[EXERCISE OBJECTIVE]:
In the listing below, find the line holding "gap 1.053 eV" and the line holding "Within r²SCAN, tetragonal". Write out those two lines and all lines between, exactly, and nothing more.

• • • •

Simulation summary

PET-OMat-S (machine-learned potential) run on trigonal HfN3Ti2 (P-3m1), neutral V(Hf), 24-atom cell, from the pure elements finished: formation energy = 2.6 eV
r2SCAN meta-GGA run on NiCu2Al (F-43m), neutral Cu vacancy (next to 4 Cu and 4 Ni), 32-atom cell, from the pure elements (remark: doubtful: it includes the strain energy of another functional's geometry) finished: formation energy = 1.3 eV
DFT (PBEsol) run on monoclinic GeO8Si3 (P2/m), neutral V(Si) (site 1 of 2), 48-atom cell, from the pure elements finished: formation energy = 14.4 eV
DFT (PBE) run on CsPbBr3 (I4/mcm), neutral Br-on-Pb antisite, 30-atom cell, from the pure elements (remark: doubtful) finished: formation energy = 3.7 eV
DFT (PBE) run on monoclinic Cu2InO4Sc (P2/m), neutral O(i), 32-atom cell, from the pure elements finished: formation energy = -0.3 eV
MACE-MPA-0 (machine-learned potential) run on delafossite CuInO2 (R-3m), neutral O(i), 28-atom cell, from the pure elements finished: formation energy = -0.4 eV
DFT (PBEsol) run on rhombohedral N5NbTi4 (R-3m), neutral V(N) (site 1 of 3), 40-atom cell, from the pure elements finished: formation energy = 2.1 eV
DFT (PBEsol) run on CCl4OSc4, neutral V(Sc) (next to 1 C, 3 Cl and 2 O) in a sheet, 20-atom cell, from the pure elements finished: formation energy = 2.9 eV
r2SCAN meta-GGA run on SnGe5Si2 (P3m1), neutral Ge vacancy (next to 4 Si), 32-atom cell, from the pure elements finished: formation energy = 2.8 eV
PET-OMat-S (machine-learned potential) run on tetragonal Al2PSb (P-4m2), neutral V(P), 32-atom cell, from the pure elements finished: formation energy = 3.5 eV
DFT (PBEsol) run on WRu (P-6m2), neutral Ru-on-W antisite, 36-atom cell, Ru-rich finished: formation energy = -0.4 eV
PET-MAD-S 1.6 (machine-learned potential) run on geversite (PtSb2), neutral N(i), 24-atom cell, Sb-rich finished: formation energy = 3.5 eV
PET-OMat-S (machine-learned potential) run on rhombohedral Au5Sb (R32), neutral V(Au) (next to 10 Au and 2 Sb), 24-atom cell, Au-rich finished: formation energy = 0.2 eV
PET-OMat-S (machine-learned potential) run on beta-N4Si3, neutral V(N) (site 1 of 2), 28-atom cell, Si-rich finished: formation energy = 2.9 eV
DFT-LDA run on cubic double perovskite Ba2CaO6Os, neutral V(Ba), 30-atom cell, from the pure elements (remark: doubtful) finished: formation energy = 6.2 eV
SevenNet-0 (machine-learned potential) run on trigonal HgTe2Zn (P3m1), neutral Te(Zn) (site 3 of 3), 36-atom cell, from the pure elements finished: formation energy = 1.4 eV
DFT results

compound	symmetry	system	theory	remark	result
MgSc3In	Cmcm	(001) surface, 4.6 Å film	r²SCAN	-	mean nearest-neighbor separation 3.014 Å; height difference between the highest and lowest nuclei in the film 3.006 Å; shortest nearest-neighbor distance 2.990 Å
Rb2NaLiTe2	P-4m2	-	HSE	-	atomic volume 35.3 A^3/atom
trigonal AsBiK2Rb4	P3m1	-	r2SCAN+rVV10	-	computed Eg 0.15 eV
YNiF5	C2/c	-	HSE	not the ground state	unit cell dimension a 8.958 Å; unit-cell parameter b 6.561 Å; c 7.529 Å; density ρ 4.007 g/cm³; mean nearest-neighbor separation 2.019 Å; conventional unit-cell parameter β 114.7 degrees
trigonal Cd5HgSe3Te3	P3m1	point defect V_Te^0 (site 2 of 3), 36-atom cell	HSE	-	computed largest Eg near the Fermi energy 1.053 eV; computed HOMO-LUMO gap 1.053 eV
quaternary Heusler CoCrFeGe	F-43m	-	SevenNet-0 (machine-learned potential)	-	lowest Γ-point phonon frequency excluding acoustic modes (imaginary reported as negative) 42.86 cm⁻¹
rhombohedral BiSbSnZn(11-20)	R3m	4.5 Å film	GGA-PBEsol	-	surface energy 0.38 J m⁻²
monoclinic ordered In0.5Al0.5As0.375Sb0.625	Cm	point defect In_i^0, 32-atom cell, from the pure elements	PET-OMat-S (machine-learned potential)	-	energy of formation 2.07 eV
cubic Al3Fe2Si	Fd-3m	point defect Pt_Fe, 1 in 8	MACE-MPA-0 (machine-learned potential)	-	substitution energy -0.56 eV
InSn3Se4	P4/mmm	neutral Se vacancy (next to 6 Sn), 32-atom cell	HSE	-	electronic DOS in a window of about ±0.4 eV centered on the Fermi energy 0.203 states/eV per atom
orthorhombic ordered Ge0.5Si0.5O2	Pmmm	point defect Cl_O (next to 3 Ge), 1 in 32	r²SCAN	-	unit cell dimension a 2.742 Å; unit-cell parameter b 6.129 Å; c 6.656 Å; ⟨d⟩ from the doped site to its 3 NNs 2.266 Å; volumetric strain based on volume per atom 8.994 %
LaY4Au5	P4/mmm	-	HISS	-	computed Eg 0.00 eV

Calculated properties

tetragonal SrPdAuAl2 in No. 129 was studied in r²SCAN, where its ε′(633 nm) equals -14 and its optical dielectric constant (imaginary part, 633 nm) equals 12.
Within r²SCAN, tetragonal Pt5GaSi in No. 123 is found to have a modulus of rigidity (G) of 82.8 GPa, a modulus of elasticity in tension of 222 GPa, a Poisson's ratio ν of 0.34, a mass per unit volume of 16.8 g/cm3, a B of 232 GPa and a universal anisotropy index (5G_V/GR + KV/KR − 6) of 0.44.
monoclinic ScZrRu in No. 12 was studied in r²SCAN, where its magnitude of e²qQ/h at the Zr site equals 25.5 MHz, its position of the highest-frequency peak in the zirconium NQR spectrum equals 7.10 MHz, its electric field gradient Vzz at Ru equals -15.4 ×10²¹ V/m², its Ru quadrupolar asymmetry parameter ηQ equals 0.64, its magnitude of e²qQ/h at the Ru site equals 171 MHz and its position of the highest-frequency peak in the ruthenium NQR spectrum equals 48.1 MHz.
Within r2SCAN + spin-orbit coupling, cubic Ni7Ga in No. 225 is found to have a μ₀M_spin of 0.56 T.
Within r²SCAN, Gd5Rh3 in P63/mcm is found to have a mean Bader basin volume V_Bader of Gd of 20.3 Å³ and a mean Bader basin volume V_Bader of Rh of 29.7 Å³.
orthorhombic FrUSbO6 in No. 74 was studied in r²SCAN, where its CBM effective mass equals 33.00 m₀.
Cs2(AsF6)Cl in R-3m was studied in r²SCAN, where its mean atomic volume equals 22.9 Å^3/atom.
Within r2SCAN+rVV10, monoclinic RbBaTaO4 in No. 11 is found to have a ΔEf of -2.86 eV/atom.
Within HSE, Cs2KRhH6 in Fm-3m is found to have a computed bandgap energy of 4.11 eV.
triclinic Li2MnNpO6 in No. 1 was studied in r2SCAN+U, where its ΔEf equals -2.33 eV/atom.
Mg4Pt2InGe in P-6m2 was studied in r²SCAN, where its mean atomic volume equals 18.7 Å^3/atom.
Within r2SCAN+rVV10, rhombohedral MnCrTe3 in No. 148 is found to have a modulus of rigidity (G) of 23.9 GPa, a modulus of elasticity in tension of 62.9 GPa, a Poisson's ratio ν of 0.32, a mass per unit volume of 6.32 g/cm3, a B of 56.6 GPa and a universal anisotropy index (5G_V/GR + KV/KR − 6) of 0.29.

• • • •

[ANSWER FOR THIS EXERCISE]:
trigonal Cd5HgSe3Te3	P3m1	point defect V_Te^0 (site 2 of 3), 36-atom cell	HSE	-	computed largest Eg near the Fermi energy 1.053 eV; computed HOMO-LUMO gap 1.053 eV
quaternary Heusler CoCrFeGe	F-43m	-	SevenNet-0 (machine-learned potential)	-	lowest Γ-point phonon frequency excluding acoustic modes (imaginary reported as negative) 42.86 cm⁻¹
rhombohedral BiSbSnZn(11-20)	R3m	4.5 Å film	GGA-PBEsol	-	surface energy 0.38 J m⁻²
monoclinic ordered In0.5Al0.5As0.375Sb0.625	Cm	point defect In_i^0, 32-atom cell, from the pure elements	PET-OMat-S (machine-learned potential)	-	energy of formation 2.07 eV
cubic Al3Fe2Si	Fd-3m	point defect Pt_Fe, 1 in 8	MACE-MPA-0 (machine-learned potential)	-	substitution energy -0.56 eV
InSn3Se4	P4/mmm	neutral Se vacancy (next to 6 Sn), 32-atom cell	HSE	-	electronic DOS in a window of about ±0.4 eV centered on the Fermi energy 0.203 states/eV per atom
orthorhombic ordered Ge0.5Si0.5O2	Pmmm	point defect Cl_O (next to 3 Ge), 1 in 32	r²SCAN	-	unit cell dimension a 2.742 Å; unit-cell parameter b 6.129 Å; c 6.656 Å; ⟨d⟩ from the doped site to its 3 NNs 2.266 Å; volumetric strain based on volume per atom 8.994 %
LaY4Au5	P4/mmm	-	HISS	-	computed Eg 0.00 eV

Calculated properties

tetragonal SrPdAuAl2 in No. 129 was studied in r²SCAN, where its ε′(633 nm) equals -14 and its optical dielectric constant (imaginary part, 633 nm) equals 12.
Within r²SCAN, tetragonal Pt5GaSi in No. 123 is found to have a modulus of rigidity (G) of 82.8 GPa, a modulus of elasticity in tension of 222 GPa, a Poisson's ratio ν of 0.34, a mass per unit volume of 16.8 g/cm3, a B of 232 GPa and a universal anisotropy index (5G_V/GR + KV/KR − 6) of 0.44.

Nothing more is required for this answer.